Look through the material below and copy exactly the lines from the line with "F 0.013 4.955 14.304" to the line with "F 5.123 7.545 16.807", those two lines included.

Data in this exercise: Begin

Si 9.516 -4.053 9.544
Si 9.597 1.388 9.501
Si -4.096 4.097 9.525
Si 1.354 4.063 9.529
Si 6.814 4.072 9.513
Si -6.802 6.82 9.524
Si -1.361 6.805 9.528
Si 4.081 6.795 9.537
Si 9.529 6.804 9.527
Si -4.08 9.533 9.52
Si 1.36 9.527 9.53
Si 6.812 9.527 9.529
Si -6.808 12.245 9.515
Si 1.369 -1.323 9.585
Si 4.162 1.32 9.579
Si 4.072 -3.874 9.733
Si 6.811 -1.06 9.814
Si 8.165 2.667 10.842
Si 10.885 -10.886 10.886
Si 8.164 -8.15 10.883
Si 5.438 -5.393 10.92
Si 10.888 -5.435 10.885
Si 8.165 -2.672 10.927
Si 2.734 2.673 10.862
Si -0.002 5.435 10.891
Si 5.448 5.421 10.883
Si 10.881 5.427 10.886
Si -5.449 5.458 10.892
Si -2.722 8.169 10.889
Si 2.718 8.159 10.894
Si 8.169 8.161 10.893
Si 2.726 -2.44 11.198
Si 6.801 1.075 11.937
Si 1.364 1.31 12.211
Si 4.089 4.03 12.218
Si 9.512 4.046 12.238
Si 6.804 6.79 12.245
Si 6.793 -4.034 12.275
Si -1.361 4.073 12.253
Si -4.08 6.809 12.256
Si 1.364 6.788 12.256
Si 2.719 -0.302 13.327
Si 5.456 2.511 13.404
Si 5.367 -2.684 13.564
Si 8.158 -0.038 13.552
Si 0.011 2.69 13.595
Si -2.72 5.447 13.625
Si 2.737 5.406 13.595
Si 8.155 5.406 13.596
Si 5.446 8.155 13.607
Si 4.071 1.157 14.761
Si 6.788 -1.388 14.916
Si 6.781 3.957 14.856
Si 6.808 -6.794 14.963
Si 4.091 -4.07 14.957
Si -4.089 4.127 15.02
Si 1.366 4.052 14.952
Si 4.084 6.78 14.956
Si 2.745 2.608 16.207
Si 5.448 -5.439 16.327
Si 0.013 -0.011 16.296
Si 5.437 -0.033 16.278
Si -2.722 2.733 16.34
Si 0.007 5.428 16.326
Si 5.448 5.365 16.258
Si 4.079 4.009 17.615
Si 4.079 -1.368 17.67
Si 1.371 1.346 17.655
Si 2.723 -0.006 19.039
Si 0.007 2.719 19.032
Si 1.359 -1.357 20.41

Hf 9.644 2.478 7.787
O -1.368 4.301 7.831
Hf 4.039 6.155 7.787
O 4.898 7.978 7.832
Hf -1.566 9.832 7.787
Hf 6.326 0.195 8.047
Hf 0.721 3.875 8.045
Hf 6.986 7.552 8.046
Hf 3.796 2.488 8.232
Hf -1.809 6.166 8.234
Hf 4.457 9.844 8.233
F 8.348 0.873 8.5
F 2.743 4.551 8.499
F -2.862 8.229 8.502
Hf 0.484 0.349 8.714
Hf 6.749 4.027 8.713
Hf 1.143 7.705 8.713
F 1.806 2.053 8.871
O 5.873 2.157 8.941
F 8.072 5.729 8.873
O 0.267 5.835 8.941
F 2.467 9.407 8.875
O 6.533 9.512 8.942
O -0.677 2.062 9.205
O 5.588 5.74 9.205
O -0.017 9.419 9.206
O 8.494 3.226 9.455
O 2.889 6.904 9.455
O -2.716 10.583 9.456
O 3.805 2.945 10.166
O -1.792 6.587 10.167
O 4.491 10.297 10.168
O 0.963 3.84 10.444
O 6.599 0.206 10.455
O 7.288 7.574 10.481
O 0.217 0.258 10.809
O 6.481 3.932 10.806
O 0.865 7.626 10.809
Hf 5.503 1.974 11.072
Hf -0.094 5.643 11.085
Hf 6.169 9.309 11.083
O 4.203 0.425 11.23
Hf -0.304 2.301 11.235
O 4.864 7.771 11.151
Hf 5.975 5.998 11.334
Hf 0.367 9.671 11.29
O -1.394 4.081 11.38
Hf 2.928 7.149 11.51
Hf -2.676 10.868 11.518
O 9.629 1.696 11.583
Hf 8.502 3.484 11.57
O 4.069 5.349 11.636
O -1.583 9.067 11.557
Hf 8.34 0.124 11.692
Hf 2.711 3.807 11.716
Hf -2.843 7.49 11.696
O 1.725 1.872 12.044
O 8.044 5.56 11.989
O 2.419 9.227 11.961
O 1.66 5.579 12.187
O 7.211 1.88 12.315
O -3.967 9.297 12.365
O 4.326 2.74 12.628
O -1.134 6.548 12.617
O 5.14 10.204 12.638
F -0.233 2.455 13.314
O 6.108 6.66 13.337
O 0.44 9.973 13.346
F 6.08 4.254 13.437
O 3.415 7.534 13.545
O 2.65 0.011 13.646
O 8.488 3.677 13.705
O -3.138 7.329 13.828
O 3.083 10.993 13.843
O 2.365 3.661 13.932
F 0.895 7.378 14.016
Hf 7.726 5.515 14.09
Hf 2.154 9.097 14.071
Hf 1.528 1.792 14.241
F 0.196 0.037 14.297
F 0.013 4.955 14.304
F 5.61 1.291 14.425
Hf 4.544 3.349 14.468
Hf -1.114 6.834 14.576
Hf -3.444 9.27 14.593
Hf 5.05 10.617 14.562
Hf 7.773 1.967 14.695
F 6.229 8.839 14.684
O 9.797 1.498 14.844
O -1.424 8.787 14.938
O 4.01 5.192 14.988
Hf 4.849 7.035 14.994
Hf 1.858 5.445 15.09
Hf -0.652 10.677 15.073
F 3.384 1.864 15.356
F -2.458 5.57 15.419
F 3.84 9.208 15.413
F 6.276 3.222 15.613
F 6.561 5.847 15.677
F 1.078 9.552 15.713
O 0.46 2.321 15.785
F 2.68 7.119 15.871
F -2.742 10.723 15.939
F 0.182 6.448 16.133
F 8.088 8.335 16.221
F 7.597 0.877 16.281
F 8.799 3.153 16.28
Hf 10.619 2.267 16.638
F 1.936 4.439 16.656
F 4.637 0.224 16.843
F 5.123 7.545 16.807
Br 5.776 10.818 17.302
Br -0.912 3.535 18.736

A slab (Br2F46Hf36O48), relaxed in r2SCAN+rVV10 with the first 48 atoms held:
132
Lattice="11.8704 0 0 -4.9449 11.0328 0 0 0 30" pbc="T T F"
F 9.338 1.95 6.002
F 3.736 5.632 6
F -1.868 9.308 6
F 6.496 1.331 6.55
F 0.893 5.012 6.549
F 7.156 8.689 6.55
F 2.478 2.904 6.79
F 8.741 6.584 6.793
F 3.136 10.257 6.793
F -0.059 2.375 6.91
F 6.208 6.051 6.912
F 0.603 9.726 6.913
F 7.902 3.656 7.112
F 2.297 7.333 7.113
F -3.308 11.009 7.113
F 10.588 0.273 7.436
F 4.982 3.952 7.436
F -0.624 7.63 7.437
O 4.238 0.622 7.831
Hf 9.644 2.478 7.787
O -1.368 4.301 7.831
Hf 4.039 6.155 7.787
O 4.898 7.978 7.832
Hf -1.566 9.832 7.787
Hf 6.326 0.195 8.047
Hf 0.721 3.875 8.045
Hf 6.986 7.552 8.046
Hf 3.796 2.488 8.232
Hf -1.809 6.166 8.234
Hf 4.457 9.844 8.233
F 8.348 0.873 8.5
F 2.743 4.551 8.499
F -2.862 8.229 8.502
Hf 0.484 0.349 8.714
Hf 6.749 4.027 8.713
Hf 1.143 7.705 8.713
F 1.806 2.053 8.871
O 5.873 2.157 8.941
F 8.072 5.729 8.873
O 0.267 5.835 8.941
F 2.467 9.407 8.875
O 6.533 9.512 8.942
O -0.677 2.062 9.205
O 5.588 5.74 9.205
O -0.017 9.419 9.206
O 8.494 3.226 9.455
O 2.889 6.904 9.455
O -2.716 10.583 9.456
O 3.81 2.927 10.177
O -1.778 6.609 10.178
O 4.483 10.282 10.166
O 6.586 0.197 10.478
O 1.002 3.887 10.479
O 7.291 7.57 10.501
O 0.221 0.248 10.779
O 6.475 3.939 10.824
O 0.875 7.613 10.819
Hf 5.479 1.989 11.128
Hf -0.133 5.63 11.107
Hf 6.2 9.32 11.075
O -1.436 4.073 11.165
O 4.883 7.777 11.222
O 4.183 0.438 11.299
Hf -0.31 2.29 11.279
Hf 5.984 5.992 11.302
Hf 0.354 9.678 11.321
Hf 8.518 3.5 11.519
Hf 2.949 7.181 11.454
O 9.619 1.686 11.595
O 4.025 5.38 11.552
O -1.577 9.067 11.597
Hf -2.702 10.871 11.562
Hf 8.329 0.107 11.681
Hf 2.765 3.767 11.724
Hf -2.812 7.464 11.75
O 1.767 1.894 12
O 8.035 5.561 11.977
O 2.428 9.201 12.001
O 7.202 1.878 12.339
O 1.669 5.614 12.327
O -3.988 9.281 12.382
O 5.063 10.099 12.622
O 4.466 2.911 12.684
O -1.146 6.425 12.68
F 0.02 3.29 13.119
F -0.272 0.922 13.181
O 6.003 6.246 13.365
O 0.497 10.1 13.354
O 8.602 3.681 13.58
O 3.302 7.369 13.598
O 2.425 0.051 13.705
O 3.103 11.003 13.839
O -3.198 7.281 13.858
O 2.384 3.682 13.966
F 0.789 7.503 13.973
Hf 7.763 5.439 14.099
Hf 2.143 9.161 14.11
Hf 1.301 1.879 14.176
Hf 2.103 5.753 14.368
F 5.469 1.403 14.512
Hf 7.729 1.979 14.532
F 6.382 3.736 14.527
F 6.234 8.697 14.536
Hf 5.18 10.709 14.476
Hf -3.43 9.256 14.639
Hf -1.175 6.895 14.74
O -1.431 8.86 14.655
O 9.719 1.562 14.806
Hf 4.349 3.288 14.755
F 0.235 5.261 14.919
O 3.992 5.257 15.022
Hf 4.93 7.043 15.071
Hf -0.692 10.729 15.137
F -4.717 10.861 15.155
F 3.974 9.175 15.283
F 3.088 1.747 15.358
F 9.406 5.479 15.429
O 0.254 2.456 15.712
F 6.655 6.015 15.727
F 1.047 9.585 15.722
F 2.405 7.109 15.837
F 8.534 3.233 16.149
F -2.502 10.458 16.116
F 7.342 1.038 16.158
F 8.126 8.246 16.233
F -0.47 7.148 16.491
Hf 10.412 2.472 16.595
F 4.9 3.167 16.567
F 4.692 0.296 16.863
F 4.962 7.454 16.908
Br 10.229 0.106 17.513
Br -1.067 4.036 18.467

A slab (Br2F46Hf36O48), relaxed in r2SCAN+rVV10 with the first 48 atoms held:
132
Lattice="11.8704 0 0 -4.9449 11.0328 0 0 0 30" pbc="T T F"
F 9.338 1.95 6.002
F 3.736 5.632 6
F -1.868 9.308 6
F 6.496 1.331 6.55
F 0.893 5.012 6.549
F 7.156 8.689 6.55
F 2.478 2.904 6.79
F 8.741 6.584 6.793
F 3.136 10.257 6.793
F -0.059 2.375 6.91
F 6.208 6.051 6.912
F 0.603 9.726 6.913
F 7.902 3.656 7.112
F 2.297 7.333 7.113
F -3.308 11.009 7.113
F 10.588 0.273 7.436
F 4.982 3.952 7.436
F -0.624 7.63 7.437
O 4.238 0.622 7.831
Hf 9.644 2.478 7.787
O -1.368 4.301 7.831
Hf 4.039 6.155 7.787
O 4.898 7.978 7.832
Hf -1.566 9.832 7.787
Hf 6.326 0.195 8.047
Hf 0.721 3.875 8.045
Hf 6.986 7.552 8.046
Hf 3.796 2.488 8.232
Hf -1.809 6.166 8.234
Hf 4.457 9.844 8.233
F 8.348 0.873 8.5
F 2.743 4.551 8.499
F -2.862 8.229 8.502
Hf 0.484 0.349 8.714
Hf 6.749 4.027 8.713
Hf 1.143 7.705 8.713
F 1.806 2.053 8.871
O 5.873 2.157 8.941
F 8.072 5.729 8.873
O 0.267 5.835 8.941
F 2.467 9.407 8.875
O 6.533 9.512 8.942
O -0.677 2.062 9.205
O 5.588 5.74 9.205
O -0.017 9.419 9.206
O 8.494 3.226 9.455
O 2.889 6.904 9.455
O -2.716 10.583 9.456
O 3.781 2.905 10.195
O -1.79 6.573 10.17
O 4.48 10.293 10.165
O 6.58 0.203 10.482
O 0.998 3.835 10.5
O 7.28 7.559 10.477
O 0.224 0.265 10.799
O 6.478 3.939 10.814
O 0.87 7.623 10.813
Hf 5.458 2.006 11.122
Hf -0.066 5.637 11.104
Hf 6.14 9.319 11.078
Hf -0.273 2.304 11.244
O 4.876 7.77 11.199
O 4.195 0.417 11.314
O -1.375 4.085 11.316
Hf 5.972 5.987 11.293
Hf 0.382 9.666 11.288
Hf 8.541 3.496 11.519
O 4.049 5.347 11.548
Hf 2.926 7.126 11.511
Hf -2.672 10.852 11.49
O 9.647 1.694 11.572
O -1.587 9.051 11.56
Hf 8.354 0.125 11.708
Hf -2.843 7.446 11.696
Hf 2.768 3.795 11.842
O 8.014 5.535 12.008
O 2.441 9.227 11.974
O 1.748 1.826 12.091
O 1.669 5.586 12.233
O 7.223 1.907 12.281
O -3.973 9.279 12.298
O -1.154 6.539 12.632
O 5.134 10.219 12.639
O 4.448 2.841 12.72
F -0.276 2.503 13.327
O 0.466 9.936 13.338
O 5.951 6.28 13.354
O 3.437 7.51 13.529
O 8.712 3.653 13.619
O -3.243 7.302 13.834
O -2.327 10.899 13.751
O 8.048 0.024 13.877
O 2.339 3.663 14.017
Hf 7.66 5.362 14.118
F 0.876 7.438 14.056
Hf 2.213 9.104 14.067
Hf 1.417 1.711 14.249
F -0.004 4.998 14.329
O 0.238 0.02 14.383
Hf 7.683 2.095 14.448
F 6.211 8.684 14.448
Hf -3.525 9.281 14.39
O 6.419 3.755 14.518
F 5.641 1.279 14.625
Hf -1.176 6.821 14.6
Hf 5.207 10.714 14.6
Hf 4.47 3.349 14.806
F 9.747 1.607 14.871
O -1.534 8.786 14.942
Hf 4.836 7.045 14.979
Hf -0.613 10.644 14.995
O 3.965 5.265 15.087
Hf 1.823 5.466 15.147
F 3.285 1.598 15.251
F 3.936 9.203 15.299
F 9.351 5.538 15.431
F 6.664 6.175 15.717
F 1.179 9.758 15.721
F 0.649 2.304 15.868
F 2.686 7.214 15.867
F 0.133 6.522 16.148
F 7.629 1.868 16.326
F -3.992 9.003 16.309
F 4.802 3.029 16.643
F 5.662 10.434 16.563
F 1.865 4.513 16.733
F 5.285 7.841 16.821
F -1.085 10.664 16.822
Hf 6.511 9.139 18.079
Br 0.954 0.034 18.822
Br 7.701 7.169 19.003
F 5.01 9.312 19.178

A slab (Br2F46Hf36O48), relaxed in r2SCAN+rVV10 with the first 48 atoms held:
132
Lattice="11.8704 0 0 -4.9449 11.0328 0 0 0 30" pbc="T T F"
F 9.338 1.95 6.002
F 3.736 5.632 6
F -1.868 9.308 6
F 6.496 1.331 6.55
F 0.893 5.012 6.549
F 7.156 8.689 6.55
F 2.478 2.904 6.79
F 8.741 6.584 6.793
F 3.136 10.257 6.793
F -0.059 2.375 6.91
F 6.208 6.051 6.912
F 0.603 9.726 6.913
F 7.902 3.656 7.112
F 2.297 7.333 7.113
F -3.308 11.009 7.113
F 10.588 0.273 7.436
F 4.982 3.952 7.436
F -0.624 7.63 7.437
O 4.238 0.622 7.831
Hf 9.644 2.478 7.787
O -1.368 4.301 7.831
Hf 4.039 6.155 7.787
O 4.898 7.978 7.832
Hf -1.566 9.832 7.787
Hf 6.326 0.195 8.047
Hf 0.721 3.875 8.045
Hf 6.986 7.552 8.046
Hf 3.796 2.488 8.232
Hf -1.809 6.166 8.234
Hf 4.457 9.844 8.233
F 8.348 0.873 8.5
F 2.743 4.551 8.499
F -2.862 8.229 8.502
Hf 0.484 0.349 8.714
Hf 6.749 4.027 8.713
Hf 1.143 7.705 8.713
F 1.806 2.053 8.871
O 5.873 2.157 8.941
F 8.072 5.729 8.873
O 0.267 5.835 8.941
F 2.467 9.407 8.875
O 6.533 9.512 8.942
O -0.677 2.062 9.205
O 5.588 5.74 9.205
O -0.017 9.419 9.206
O 8.494 3.226 9.455
O 2.889 6.904 9.455
O -2.716 10.583 9.456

Data in this exercise: End

*Result below*:
F 0.013 4.955 14.304
F 5.61 1.291 14.425
Hf 4.544 3.349 14.468
Hf -1.114 6.834 14.576
Hf -3.444 9.27 14.593
Hf 5.05 10.617 14.562
Hf 7.773 1.967 14.695
F 6.229 8.839 14.684
O 9.797 1.498 14.844
O -1.424 8.787 14.938
O 4.01 5.192 14.988
Hf 4.849 7.035 14.994
Hf 1.858 5.445 15.09
Hf -0.652 10.677 15.073
F 3.384 1.864 15.356
F -2.458 5.57 15.419
F 3.84 9.208 15.413
F 6.276 3.222 15.613
F 6.561 5.847 15.677
F 1.078 9.552 15.713
O 0.46 2.321 15.785
F 2.68 7.119 15.871
F -2.742 10.723 15.939
F 0.182 6.448 16.133
F 8.088 8.335 16.221
F 7.597 0.877 16.281
F 8.799 3.153 16.28
Hf 10.619 2.267 16.638
F 1.936 4.439 16.656
F 4.637 0.224 16.843
F 5.123 7.545 16.807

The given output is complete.